What you will do
The required lines are those that contain "glass"; pull them out of the data and copy them.

Stored items
------------

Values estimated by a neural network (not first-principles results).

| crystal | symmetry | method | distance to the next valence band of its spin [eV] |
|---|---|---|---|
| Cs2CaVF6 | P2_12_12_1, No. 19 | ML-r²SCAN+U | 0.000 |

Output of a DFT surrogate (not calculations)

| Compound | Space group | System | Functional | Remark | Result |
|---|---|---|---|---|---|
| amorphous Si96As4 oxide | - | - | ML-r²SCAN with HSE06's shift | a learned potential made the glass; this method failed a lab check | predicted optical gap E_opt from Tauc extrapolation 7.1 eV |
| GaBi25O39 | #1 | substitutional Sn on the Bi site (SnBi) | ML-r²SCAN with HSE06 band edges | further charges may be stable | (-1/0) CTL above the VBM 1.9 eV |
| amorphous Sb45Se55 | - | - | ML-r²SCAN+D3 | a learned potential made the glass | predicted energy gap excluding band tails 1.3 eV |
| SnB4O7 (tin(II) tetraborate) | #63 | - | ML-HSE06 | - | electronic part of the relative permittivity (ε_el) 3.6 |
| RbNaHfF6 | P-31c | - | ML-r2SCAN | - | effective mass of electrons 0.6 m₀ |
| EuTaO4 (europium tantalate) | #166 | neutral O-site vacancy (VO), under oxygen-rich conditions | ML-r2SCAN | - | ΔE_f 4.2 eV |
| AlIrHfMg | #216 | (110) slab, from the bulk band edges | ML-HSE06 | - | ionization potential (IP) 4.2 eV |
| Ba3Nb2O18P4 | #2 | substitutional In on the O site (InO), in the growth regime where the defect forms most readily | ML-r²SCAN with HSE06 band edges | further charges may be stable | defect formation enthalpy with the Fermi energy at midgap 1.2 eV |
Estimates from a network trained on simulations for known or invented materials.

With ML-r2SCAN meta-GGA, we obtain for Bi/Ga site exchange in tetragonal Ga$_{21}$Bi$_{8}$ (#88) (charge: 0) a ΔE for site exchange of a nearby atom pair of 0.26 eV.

------------

Finished task
| amorphous Si96As4 oxide | - | - | ML-r²SCAN with HSE06's shift | a learned potential made the glass; this method failed a lab check | predicted optical gap E_opt from Tauc extrapolation 7.1 eV |
| amorphous Sb45Se55 | - | - | ML-r²SCAN+D3 | a learned potential made the glass | predicted energy gap excluding band tails 1.3 eV |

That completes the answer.